» **What is being asked**:
Would you set down each line of the data below exactly?

Top of Data block

Computed values

According to vdW-DF-cx, Mn<sub>6</sub>O (#162) has an average volume per atom of 9.9 Å^3/atom.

{"formula": "WSSe", "sg": "Cm", "case": "sheet, 2 layers", "xc": "r2SCAN+D3(BJ)", "remark": "doubtful", "ionization potential [eV]": 5.3}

Bottom of Data block

» **Exercise solution**:
Computed values

According to vdW-DF-cx, Mn<sub>6</sub>O (#162) has an average volume per atom of 9.9 Å^3/atom.

{"formula": "WSSe", "sg": "Cm", "case": "sheet, 2 layers", "xc": "r2SCAN+D3(BJ)", "remark": "doubtful", "ionization potential [eV]": 5.3}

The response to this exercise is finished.